PROMPT
From the entries that follow, copy every line with the word "sheet".

[Stored items]
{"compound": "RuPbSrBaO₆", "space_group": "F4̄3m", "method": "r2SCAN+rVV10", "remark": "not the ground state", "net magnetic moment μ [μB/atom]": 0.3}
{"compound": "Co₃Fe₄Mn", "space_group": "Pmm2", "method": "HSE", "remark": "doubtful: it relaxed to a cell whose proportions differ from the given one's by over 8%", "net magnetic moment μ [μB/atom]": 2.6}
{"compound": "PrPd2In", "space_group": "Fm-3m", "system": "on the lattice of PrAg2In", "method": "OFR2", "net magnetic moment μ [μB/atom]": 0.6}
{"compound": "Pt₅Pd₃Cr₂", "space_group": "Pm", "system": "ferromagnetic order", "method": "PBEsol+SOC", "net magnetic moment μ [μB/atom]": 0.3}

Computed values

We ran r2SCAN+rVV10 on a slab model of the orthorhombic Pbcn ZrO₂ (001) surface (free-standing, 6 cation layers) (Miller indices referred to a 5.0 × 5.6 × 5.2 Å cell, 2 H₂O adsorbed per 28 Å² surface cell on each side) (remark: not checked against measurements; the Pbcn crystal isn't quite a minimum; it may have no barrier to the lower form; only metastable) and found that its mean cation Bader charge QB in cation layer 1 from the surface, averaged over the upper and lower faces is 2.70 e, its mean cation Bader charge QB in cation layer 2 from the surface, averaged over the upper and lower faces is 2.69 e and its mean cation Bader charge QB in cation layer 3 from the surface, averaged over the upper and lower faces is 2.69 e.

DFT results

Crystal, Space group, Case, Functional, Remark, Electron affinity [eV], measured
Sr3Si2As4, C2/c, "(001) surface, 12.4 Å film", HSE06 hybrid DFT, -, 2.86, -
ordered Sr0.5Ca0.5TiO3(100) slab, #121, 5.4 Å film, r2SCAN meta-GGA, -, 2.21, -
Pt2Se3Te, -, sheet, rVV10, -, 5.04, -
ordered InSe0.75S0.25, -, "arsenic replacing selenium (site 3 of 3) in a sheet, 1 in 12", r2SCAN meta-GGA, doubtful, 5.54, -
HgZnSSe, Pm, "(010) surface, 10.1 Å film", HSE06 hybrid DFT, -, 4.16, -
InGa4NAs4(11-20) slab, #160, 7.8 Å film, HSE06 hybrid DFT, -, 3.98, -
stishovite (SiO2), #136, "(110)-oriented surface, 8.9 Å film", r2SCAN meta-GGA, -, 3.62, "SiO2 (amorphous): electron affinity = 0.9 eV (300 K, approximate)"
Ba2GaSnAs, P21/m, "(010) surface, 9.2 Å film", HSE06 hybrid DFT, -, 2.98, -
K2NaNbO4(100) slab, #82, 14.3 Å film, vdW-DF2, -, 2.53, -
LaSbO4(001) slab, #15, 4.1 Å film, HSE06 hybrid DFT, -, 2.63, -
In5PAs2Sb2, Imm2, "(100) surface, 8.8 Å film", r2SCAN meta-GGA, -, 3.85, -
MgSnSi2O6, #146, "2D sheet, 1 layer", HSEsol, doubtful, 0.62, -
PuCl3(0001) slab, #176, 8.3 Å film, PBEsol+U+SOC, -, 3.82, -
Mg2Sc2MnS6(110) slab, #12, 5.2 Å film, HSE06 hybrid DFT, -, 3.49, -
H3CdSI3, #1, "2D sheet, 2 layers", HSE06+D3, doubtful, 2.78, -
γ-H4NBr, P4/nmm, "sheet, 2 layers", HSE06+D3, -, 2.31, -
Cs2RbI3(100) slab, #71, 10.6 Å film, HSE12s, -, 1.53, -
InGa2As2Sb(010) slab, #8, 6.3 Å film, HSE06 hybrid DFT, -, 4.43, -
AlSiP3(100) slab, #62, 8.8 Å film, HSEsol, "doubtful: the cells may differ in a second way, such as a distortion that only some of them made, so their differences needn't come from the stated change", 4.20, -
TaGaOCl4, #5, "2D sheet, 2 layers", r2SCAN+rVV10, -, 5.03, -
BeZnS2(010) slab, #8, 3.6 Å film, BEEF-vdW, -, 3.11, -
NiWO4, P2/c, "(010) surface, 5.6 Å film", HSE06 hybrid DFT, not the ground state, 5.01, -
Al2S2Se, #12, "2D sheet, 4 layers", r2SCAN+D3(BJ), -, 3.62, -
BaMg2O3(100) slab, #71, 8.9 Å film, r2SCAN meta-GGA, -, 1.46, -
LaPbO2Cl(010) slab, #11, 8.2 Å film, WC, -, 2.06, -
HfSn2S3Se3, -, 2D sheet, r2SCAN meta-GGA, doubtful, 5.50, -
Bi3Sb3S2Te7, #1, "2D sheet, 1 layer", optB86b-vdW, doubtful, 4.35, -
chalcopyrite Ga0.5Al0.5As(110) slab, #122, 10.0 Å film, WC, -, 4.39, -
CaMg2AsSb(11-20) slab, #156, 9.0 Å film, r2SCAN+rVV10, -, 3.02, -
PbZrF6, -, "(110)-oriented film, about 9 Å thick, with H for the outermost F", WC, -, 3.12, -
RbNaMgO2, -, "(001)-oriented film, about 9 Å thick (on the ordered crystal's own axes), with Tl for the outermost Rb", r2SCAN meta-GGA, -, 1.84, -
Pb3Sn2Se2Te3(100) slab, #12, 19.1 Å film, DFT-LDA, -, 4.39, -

ANSWER SECTION
Pt2Se3Te, -, sheet, rVV10, -, 5.04, -
ordered InSe0.75S0.25, -, "arsenic replacing selenium (site 3 of 3) in a sheet, 1 in 12", r2SCAN meta-GGA, doubtful, 5.54, -
MgSnSi2O6, #146, "2D sheet, 1 layer", HSEsol, doubtful, 0.62, -
H3CdSI3, #1, "2D sheet, 2 layers", HSE06+D3, doubtful, 2.78, -
γ-H4NBr, P4/nmm, "sheet, 2 layers", HSE06+D3, -, 2.31, -
TaGaOCl4, #5, "2D sheet, 2 layers", r2SCAN+rVV10, -, 5.03, -
Al2S2Se, #12, "2D sheet, 4 layers", r2SCAN+D3(BJ), -, 3.62, -
HfSn2S3Se3, -, 2D sheet, r2SCAN meta-GGA, doubtful, 5.50, -
Bi3Sb3S2Te7, #1, "2D sheet, 1 layer", optB86b-vdW, doubtful, 4.35, -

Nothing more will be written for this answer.